* _What to produce_: With nothing omitted, transcribe the entries exactly as written.
Dataset entries section start
Estimates from a network trained on simulations (not first-principles results).

monoclinic barium calcium magnesium silicide (Ba$_2$CaMgSi$_2$) (P2$_1$, monoclinic) by ML-r2SCAN shifted to the HSE06 gap + SOC → refractive index n$_c$ at 589 nm 3.99
tetragonal Ac1 Bi2 Cl1 O4 (P4/mmm, tetragonal) by ML-r2SCAN shifted to the HSE06 gap + SOC → refractive index n$_c$ at 589 nm 2.29
orthorhombic strontium magnesium antimonide (Sr$_2$MgSb$_2$) (Ibam, orthorhombic) by ML-r2SCAN+rVV10 shifted to the HSE06 gap → refractive index n$_c$ at 589 nm 3.73
orthorhombic Cu1 Hf1 K1 S1 Te2 (Cmcm, orthorhombic) by ML-r2SCAN shifted to the HSE06 gap → refractive index n$_c$ at 589 nm 3.57
triclinic C$_6$H$_6$BBrO$_2$ (bromobenzeneboronic acid) (P-1, triclinic) by ML-r2SCAN+rVV10 shifted to the HSE06 gap → refractive index n$_c$ at 589 nm 1.82
Mn2Ti3Nb(BiO4)6 (R3) by ML-r2SCAN+U shifted to the HSE06 gap → refractive index n$_c$ at 589 nm 2.58
orthorhombic Br1 Gd1 Te1 (Pmmn, orthorhombic) by ML-r2SCAN+rVV10 shifted to the HSE06 gap → refractive index n$_c$ at 589 nm 2.45
rhombohedral potassium lithium indium hydride (KLiIn$_2$H$_8$) (R-3, rhombohedral) by ML-r2SCAN shifted to the HSE06 gap → refractive index n$_c$ at 589 nm 1.80
triclinic bismuth cobalt gallium oxide (BiCo$_2$GaO$_5$) (P-1, triclinic) by ML-r2SCAN+U shifted to the HSE06 gap → refractive index n$_c$ at 589 nm 2.25
tetragonal Br2 H5 Mn1 Tl3 V1 (I4/mmm, tetragonal) by ML-r2SCAN+U+rVV10 shifted to the HSE06 gap → refractive index n$_c$ at 589 nm 2.60
LiGd4CuO8 (Cmmm) by ML-r2SCAN shifted to the HSE06 gap → refractive index n$_c$ at 589 nm 2.32
orthorhombic Ca$_2$Sn (dicalcium stannide) (Pba2, orthorhombic) by ML-r2SCAN shifted to the HSE06 gap → refractive index n$_c$ at 589 nm 4.55
tetragonal rubidium copper cadmium fluoride (Rb$_2$CuCdF$_6$) (P4/mmm, tetragonal) by ML-r2SCAN shifted to the HSE06 gap → refractive index n$_c$ at 589 nm 1.53
tetragonal bismuth zinc oxide (Bi$_2$ZnO$_4$) (P4/ncc, tetragonal) by ML-r2SCAN shifted to the HSE06 gap → refractive index n$_c$ at 589 nm 2.29
rhombohedral DyAl$_3$(BO$_3$)$_4$ (dysprosium aluminoborate) (R32, rhombohedral) by ML-r2SCAN shifted to the HSE06 gap → refractive index n$_c$ at 589 nm 1.69
triclinic strontium bismuth rhodium oxide (Sr$_3$BiRhO$_6$) (P1, triclinic) by ML-r2SCAN shifted to the HSE06 gap → refractive index n$_c$ at 589 nm 2.31
monoclinic Li1 O7 P2 Rb3 (Pc, monoclinic) by ML-r2SCAN shifted to the HSE06 gap → refractive index n$_c$ at 589 nm 1.54
triclinic Be1 O45 Rb14 Se7 W7 Zn2 (P-1, triclinic) by ML-r2SCAN shifted to the HSE06 gap → refractive index n$_c$ at 589 nm 1.81
CeBrH2 (Cmcm) by ML-r2SCAN+U shifted to the HSE06 gap → refractive index n$_c$ at 589 nm 2.07
orthorhombic Bi1 Cl1 O2 Pb1 (Cmcm, orthorhombic) by ML-r2SCAN shifted to the HSE06 gap → refractive index n$_c$ at 589 nm 2.37
rhombohedral H4 La2 Te1 (R-3m, rhombohedral) by ML-r2SCAN shifted to the HSE06 gap → refractive index n$_c$ at 589 nm 2.86
Ga3SCl7 (P3m1) by ML-r2SCAN+rVV10 shifted to the HSE06 gap → refractive index n$_c$ at 589 nm 1.92
trigonal As1 Cl6 Cs1 Mg1 (P312, trigonal) by ML-r2SCAN+rVV10 shifted to the HSE06 gap → refractive index n$_c$ at 589 nm 1.89
tetragonal Fe$_2$GeS$_4$ (iron thiogermanate) (P-42m, tetragonal) by ML-r2SCAN+rVV10 shifted to the HSE06 gap → refractive index n$_c$ at 589 nm 2.85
Dataset entries section end
* _Answer for the task_:
Estimates from a network trained on simulations (not first-principles results).

monoclinic barium calcium magnesium silicide (Ba$_2$CaMgSi$_2$) (P2$_1$, monoclinic) by ML-r2SCAN shifted to the HSE06 gap + SOC → refractive index n$_c$ at 589 nm 3.99
tetragonal Ac1 Bi2 Cl1 O4 (P4/mmm, tetragonal) by ML-r2SCAN shifted to the HSE06 gap + SOC → refractive index n$_c$ at 589 nm 2.29
orthorhombic strontium magnesium antimonide (Sr$_2$MgSb$_2$) (Ibam, orthorhombic) by ML-r2SCAN+rVV10 shifted to the HSE06 gap → refractive index n$_c$ at 589 nm 3.73
orthorhombic Cu1 Hf1 K1 S1 Te2 (Cmcm, orthorhombic) by ML-r2SCAN shifted to the HSE06 gap → refractive index n$_c$ at 589 nm 3.57
triclinic C$_6$H$_6$BBrO$_2$ (bromobenzeneboronic acid) (P-1, triclinic) by ML-r2SCAN+rVV10 shifted to the HSE06 gap → refractive index n$_c$ at 589 nm 1.82
Mn2Ti3Nb(BiO4)6 (R3) by ML-r2SCAN+U shifted to the HSE06 gap → refractive index n$_c$ at 589 nm 2.58
orthorhombic Br1 Gd1 Te1 (Pmmn, orthorhombic) by ML-r2SCAN+rVV10 shifted to the HSE06 gap → refractive index n$_c$ at 589 nm 2.45
rhombohedral potassium lithium indium hydride (KLiIn$_2$H$_8$) (R-3, rhombohedral) by ML-r2SCAN shifted to the HSE06 gap → refractive index n$_c$ at 589 nm 1.80
triclinic bismuth cobalt gallium oxide (BiCo$_2$GaO$_5$) (P-1, triclinic) by ML-r2SCAN+U shifted to the HSE06 gap → refractive index n$_c$ at 589 nm 2.25
tetragonal Br2 H5 Mn1 Tl3 V1 (I4/mmm, tetragonal) by ML-r2SCAN+U+rVV10 shifted to the HSE06 gap → refractive index n$_c$ at 589 nm 2.60
LiGd4CuO8 (Cmmm) by ML-r2SCAN shifted to the HSE06 gap → refractive index n$_c$ at 589 nm 2.32
orthorhombic Ca$_2$Sn (dicalcium stannide) (Pba2, orthorhombic) by ML-r2SCAN shifted to the HSE06 gap → refractive index n$_c$ at 589 nm 4.55
tetragonal rubidium copper cadmium fluoride (Rb$_2$CuCdF$_6$) (P4/mmm, tetragonal) by ML-r2SCAN shifted to the HSE06 gap → refractive index n$_c$ at 589 nm 1.53
tetragonal bismuth zinc oxide (Bi$_2$ZnO$_4$) (P4/ncc, tetragonal) by ML-r2SCAN shifted to the HSE06 gap → refractive index n$_c$ at 589 nm 2.29
rhombohedral DyAl$_3$(BO$_3$)$_4$ (dysprosium aluminoborate) (R32, rhombohedral) by ML-r2SCAN shifted to the HSE06 gap → refractive index n$_c$ at 589 nm 1.69
triclinic strontium bismuth rhodium oxide (Sr$_3$BiRhO$_6$) (P1, triclinic) by ML-r2SCAN shifted to the HSE06 gap → refractive index n$_c$ at 589 nm 2.31
monoclinic Li1 O7 P2 Rb3 (Pc, monoclinic) by ML-r2SCAN shifted to the HSE06 gap → refractive index n$_c$ at 589 nm 1.54
triclinic Be1 O45 Rb14 Se7 W7 Zn2 (P-1, triclinic) by ML-r2SCAN shifted to the HSE06 gap → refractive index n$_c$ at 589 nm 1.81
CeBrH2 (Cmcm) by ML-r2SCAN+U shifted to the HSE06 gap → refractive index n$_c$ at 589 nm 2.07
orthorhombic Bi1 Cl1 O2 Pb1 (Cmcm, orthorhombic) by ML-r2SCAN shifted to the HSE06 gap → refractive index n$_c$ at 589 nm 2.37
rhombohedral H4 La2 Te1 (R-3m, rhombohedral) by ML-r2SCAN shifted to the HSE06 gap → refractive index n$_c$ at 589 nm 2.86
Ga3SCl7 (P3m1) by ML-r2SCAN+rVV10 shifted to the HSE06 gap → refractive index n$_c$ at 589 nm 1.92
trigonal As1 Cl6 Cs1 Mg1 (P312, trigonal) by ML-r2SCAN+rVV10 shifted to the HSE06 gap → refractive index n$_c$ at 589 nm 1.89
tetragonal Fe$_2$GeS$_4$ (iron thiogermanate) (P-42m, tetragonal) by ML-r2SCAN+rVV10 shifted to the HSE06 gap → refractive index n$_c$ at 589 nm 2.85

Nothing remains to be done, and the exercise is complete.